* Work instruction *
Give back exactly the lines of the material below that start at the line containing "According to ML-r²SCAN, amorphous" and end at the line containing "lanthanum bismuth chloride", and no others.

Segment Open

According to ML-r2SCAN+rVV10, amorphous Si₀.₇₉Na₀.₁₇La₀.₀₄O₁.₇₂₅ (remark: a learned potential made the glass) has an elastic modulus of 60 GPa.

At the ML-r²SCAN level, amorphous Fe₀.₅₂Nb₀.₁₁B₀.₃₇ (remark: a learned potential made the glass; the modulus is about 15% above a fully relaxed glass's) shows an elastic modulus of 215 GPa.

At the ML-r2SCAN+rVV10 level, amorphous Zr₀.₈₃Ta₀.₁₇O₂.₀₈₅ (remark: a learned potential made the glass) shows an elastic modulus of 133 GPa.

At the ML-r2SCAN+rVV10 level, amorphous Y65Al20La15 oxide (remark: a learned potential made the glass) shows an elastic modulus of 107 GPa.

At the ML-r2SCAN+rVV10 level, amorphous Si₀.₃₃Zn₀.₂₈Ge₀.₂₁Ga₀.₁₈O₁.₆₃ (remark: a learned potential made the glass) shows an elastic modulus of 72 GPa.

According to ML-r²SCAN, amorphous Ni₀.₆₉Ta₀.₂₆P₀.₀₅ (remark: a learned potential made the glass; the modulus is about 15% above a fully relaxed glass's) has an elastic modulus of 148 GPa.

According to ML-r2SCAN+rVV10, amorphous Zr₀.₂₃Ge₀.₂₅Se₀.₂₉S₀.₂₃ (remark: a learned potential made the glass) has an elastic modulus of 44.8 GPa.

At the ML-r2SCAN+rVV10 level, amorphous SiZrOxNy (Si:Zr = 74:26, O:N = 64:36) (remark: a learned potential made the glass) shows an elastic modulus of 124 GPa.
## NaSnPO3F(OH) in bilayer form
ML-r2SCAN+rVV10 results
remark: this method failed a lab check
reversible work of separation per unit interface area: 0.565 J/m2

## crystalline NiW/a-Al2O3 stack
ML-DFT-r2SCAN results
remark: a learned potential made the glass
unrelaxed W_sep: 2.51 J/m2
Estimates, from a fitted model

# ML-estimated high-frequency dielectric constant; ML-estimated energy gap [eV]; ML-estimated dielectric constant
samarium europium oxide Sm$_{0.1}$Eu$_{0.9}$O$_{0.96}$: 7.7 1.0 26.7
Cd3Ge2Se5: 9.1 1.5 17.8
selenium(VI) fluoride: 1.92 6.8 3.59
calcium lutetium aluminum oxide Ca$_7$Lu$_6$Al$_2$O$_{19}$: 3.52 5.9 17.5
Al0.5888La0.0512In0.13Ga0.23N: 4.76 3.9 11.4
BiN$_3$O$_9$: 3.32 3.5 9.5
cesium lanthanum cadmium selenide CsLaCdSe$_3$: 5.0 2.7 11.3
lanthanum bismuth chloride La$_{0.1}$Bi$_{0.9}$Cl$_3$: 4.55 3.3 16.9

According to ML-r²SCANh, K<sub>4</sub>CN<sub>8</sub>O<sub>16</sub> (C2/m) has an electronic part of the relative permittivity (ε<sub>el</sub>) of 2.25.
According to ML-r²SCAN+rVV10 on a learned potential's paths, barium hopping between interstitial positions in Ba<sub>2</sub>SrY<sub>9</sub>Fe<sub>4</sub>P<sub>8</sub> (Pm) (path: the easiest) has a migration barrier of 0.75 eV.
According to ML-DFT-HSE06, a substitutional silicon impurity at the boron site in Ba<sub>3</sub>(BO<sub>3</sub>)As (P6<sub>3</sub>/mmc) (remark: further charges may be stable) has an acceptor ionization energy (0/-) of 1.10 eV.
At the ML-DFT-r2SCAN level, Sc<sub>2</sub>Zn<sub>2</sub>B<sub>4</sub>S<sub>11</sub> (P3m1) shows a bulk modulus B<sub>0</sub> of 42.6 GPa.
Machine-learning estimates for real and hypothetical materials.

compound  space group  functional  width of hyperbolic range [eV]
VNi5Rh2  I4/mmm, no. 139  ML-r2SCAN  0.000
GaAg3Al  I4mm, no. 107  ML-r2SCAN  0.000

Segment Closed

* Reply *
According to ML-r²SCAN, amorphous Ni₀.₆₉Ta₀.₂₆P₀.₀₅ (remark: a learned potential made the glass; the modulus is about 15% above a fully relaxed glass's) has an elastic modulus of 148 GPa.

According to ML-r2SCAN+rVV10, amorphous Zr₀.₂₃Ge₀.₂₅Se₀.₂₉S₀.₂₃ (remark: a learned potential made the glass) has an elastic modulus of 44.8 GPa.

At the ML-r2SCAN+rVV10 level, amorphous SiZrOxNy (Si:Zr = 74:26, O:N = 64:36) (remark: a learned potential made the glass) shows an elastic modulus of 124 GPa.
## NaSnPO3F(OH) in bilayer form
ML-r2SCAN+rVV10 results
remark: this method failed a lab check
reversible work of separation per unit interface area: 0.565 J/m2

## crystalline NiW/a-Al2O3 stack
ML-DFT-r2SCAN results
remark: a learned potential made the glass
unrelaxed W_sep: 2.51 J/m2
Estimates, from a fitted model

# ML-estimated high-frequency dielectric constant; ML-estimated energy gap [eV]; ML-estimated dielectric constant
samarium europium oxide Sm$_{0.1}$Eu$_{0.9}$O$_{0.96}$: 7.7 1.0 26.7
Cd3Ge2Se5: 9.1 1.5 17.8
selenium(VI) fluoride: 1.92 6.8 3.59
calcium lutetium aluminum oxide Ca$_7$Lu$_6$Al$_2$O$_{19}$: 3.52 5.9 17.5
Al0.5888La0.0512In0.13Ga0.23N: 4.76 3.9 11.4
BiN$_3$O$_9$: 3.32 3.5 9.5
cesium lanthanum cadmium selenide CsLaCdSe$_3$: 5.0 2.7 11.3
lanthanum bismuth chloride La$_{0.1}$Bi$_{0.9}$Cl$_3$: 4.55 3.3 16.9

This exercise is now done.